The task
Set each line of the records down again exactly, please.

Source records

Relaxed structures: InAs0.4375P0.5625/InAs on InAs0.4375P0.5625(001)

Each layer is strained to the substrate's lattice, and an alloy is one quasirandom cell.

A superlattice of the two layers (As33In48P15), relaxed in r2SCAN:
96
Lattice="8.4471 0 0 0 8.4471 0 0 0 36.5581" pbc="T T T"
In 4.263 8.434 0.748
In 8.408 0.001 0.768
In 0.004 4.223 0.81
In 4.221 4.238 0.791
P 6.328 4.232 2.247
P 6.327 8.438 2.249
P 2.12 4.233 2.269
As 2.119 8.439 2.265
In 6.299 2.114 3.686
In 6.333 6.333 3.718
In 2.153 2.152 3.754
In 2.113 6.296 3.786
P 4.251 2.118 5.212
As 8.426 2.117 5.226
P 4.247 6.329 5.206
P 8.422 6.329 5.205
In 4.274 4.227 6.668
In 8.396 4.275 6.721
In 4.268 8.444 6.659
In 8.401 8.394 6.712
As 2.128 4.241 8.19
P 6.318 4.24 8.195
As 2.128 8.43 8.189
P 6.318 8.431 8.194
In 6.331 2.117 9.627
In 2.113 2.111 9.716
In 6.288 6.33 9.676
In 2.162 6.336 9.765
As 4.251 2.121 11.227
As 8.418 2.122 11.224
P 4.253 6.326 11.222
As 8.421 6.327 11.22
In 4.237 4.273 12.745
In 4.276 8.398 12.709
In 8.436 4.227 12.794
In 8.392 8.445 12.758
P 2.129 4.243 14.216
P 6.319 4.241 14.239
As 2.127 8.431 14.218
P 6.317 8.429 14.245
In 6.279 2.114 15.667
In 2.169 2.155 15.692
In 2.113 6.295 15.749
In 6.332 6.332 15.725
P 4.231 2.12 17.195
As 8.441 2.119 17.166
P 4.229 6.327 17.194
P 8.441 6.326 17.19
In 4.222 8.444 18.643
In 4.232 4.226 18.659
In 8.438 4.258 18.687
In 0.002 8.411 18.67
As 2.119 4.229 20.218
As 6.327 4.23 20.235
As 2.119 8.44 20.215
As 6.328 8.441 20.214
In 2.112 2.111 21.767
In 6.335 2.107 21.772
In 2.12 6.335 21.78
In 6.327 6.34 21.785
As 0.001 2.11 23.327
As 4.222 2.11 23.329
As 0.001 6.337 23.33
As 4.222 6.337 23.345
In 0.001 0.001 24.888
In 4.223 0.004 24.894
In 0 4.223 24.886
In 4.223 4.219 24.892
As 2.11 0.001 26.447
As 6.337 0.001 26.447
As 2.11 4.223 26.447
As 6.337 4.223 26.447
In 2.111 2.111 28.004
In 6.336 2.111 28.005
In 2.112 6.336 28.004
In 6.336 6.336 28.004
As 0.001 2.11 29.559
As 4.223 2.11 29.561
As 0.001 6.337 29.561
As 4.223 6.337 29.561
In 4.225 0 31.123
In 8.446 0.002 31.12
In 0.004 4.222 31.112
In 4.22 4.224 31.115
As 2.11 0.003 32.678
As 6.337 0.003 32.681
As 2.11 4.22 32.675
As 6.337 4.22 32.659
In 2.112 2.112 34.24
In 6.335 2.124 34.232
In 2.102 6.335 34.228
In 6.346 6.324 34.219
As 4.228 2.124 35.79
As 8.443 2.124 35.79
As 4.228 6.323 35.761
As 8.443 6.323 35.791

Solution below
Relaxed structures: InAs0.4375P0.5625/InAs on InAs0.4375P0.5625(001)

Each layer is strained to the substrate's lattice, and an alloy is one quasirandom cell.

A superlattice of the two layers (As33In48P15), relaxed in r2SCAN:
96
Lattice="8.4471 0 0 0 8.4471 0 0 0 36.5581" pbc="T T T"
In 4.263 8.434 0.748
In 8.408 0.001 0.768
In 0.004 4.223 0.81
In 4.221 4.238 0.791
P 6.328 4.232 2.247
P 6.327 8.438 2.249
P 2.12 4.233 2.269
As 2.119 8.439 2.265
In 6.299 2.114 3.686
In 6.333 6.333 3.718
In 2.153 2.152 3.754
In 2.113 6.296 3.786
P 4.251 2.118 5.212
As 8.426 2.117 5.226
P 4.247 6.329 5.206
P 8.422 6.329 5.205
In 4.274 4.227 6.668
In 8.396 4.275 6.721
In 4.268 8.444 6.659
In 8.401 8.394 6.712
As 2.128 4.241 8.19
P 6.318 4.24 8.195
As 2.128 8.43 8.189
P 6.318 8.431 8.194
In 6.331 2.117 9.627
In 2.113 2.111 9.716
In 6.288 6.33 9.676
In 2.162 6.336 9.765
As 4.251 2.121 11.227
As 8.418 2.122 11.224
P 4.253 6.326 11.222
As 8.421 6.327 11.22
In 4.237 4.273 12.745
In 4.276 8.398 12.709
In 8.436 4.227 12.794
In 8.392 8.445 12.758
P 2.129 4.243 14.216
P 6.319 4.241 14.239
As 2.127 8.431 14.218
P 6.317 8.429 14.245
In 6.279 2.114 15.667
In 2.169 2.155 15.692
In 2.113 6.295 15.749
In 6.332 6.332 15.725
P 4.231 2.12 17.195
As 8.441 2.119 17.166
P 4.229 6.327 17.194
P 8.441 6.326 17.19
In 4.222 8.444 18.643
In 4.232 4.226 18.659
In 8.438 4.258 18.687
In 0.002 8.411 18.67
As 2.119 4.229 20.218
As 6.327 4.23 20.235
As 2.119 8.44 20.215
As 6.328 8.441 20.214
In 2.112 2.111 21.767
In 6.335 2.107 21.772
In 2.12 6.335 21.78
In 6.327 6.34 21.785
As 0.001 2.11 23.327
As 4.222 2.11 23.329
As 0.001 6.337 23.33
As 4.222 6.337 23.345
In 0.001 0.001 24.888
In 4.223 0.004 24.894
In 0 4.223 24.886
In 4.223 4.219 24.892
As 2.11 0.001 26.447
As 6.337 0.001 26.447
As 2.11 4.223 26.447
As 6.337 4.223 26.447
In 2.111 2.111 28.004
In 6.336 2.111 28.005
In 2.112 6.336 28.004
In 6.336 6.336 28.004
As 0.001 2.11 29.559
As 4.223 2.11 29.561
As 0.001 6.337 29.561
As 4.223 6.337 29.561
In 4.225 0 31.123
In 8.446 0.002 31.12
In 0.004 4.222 31.112
In 4.22 4.224 31.115
As 2.11 0.003 32.678
As 6.337 0.003 32.681
As 2.11 4.22 32.675
As 6.337 4.22 32.659
In 2.112 2.112 34.24
In 6.335 2.124 34.232
In 2.102 6.335 34.228
In 6.346 6.324 34.219
As 4.228 2.124 35.79
As 8.443 2.124 35.79
As 4.228 6.323 35.761
As 8.443 6.323 35.791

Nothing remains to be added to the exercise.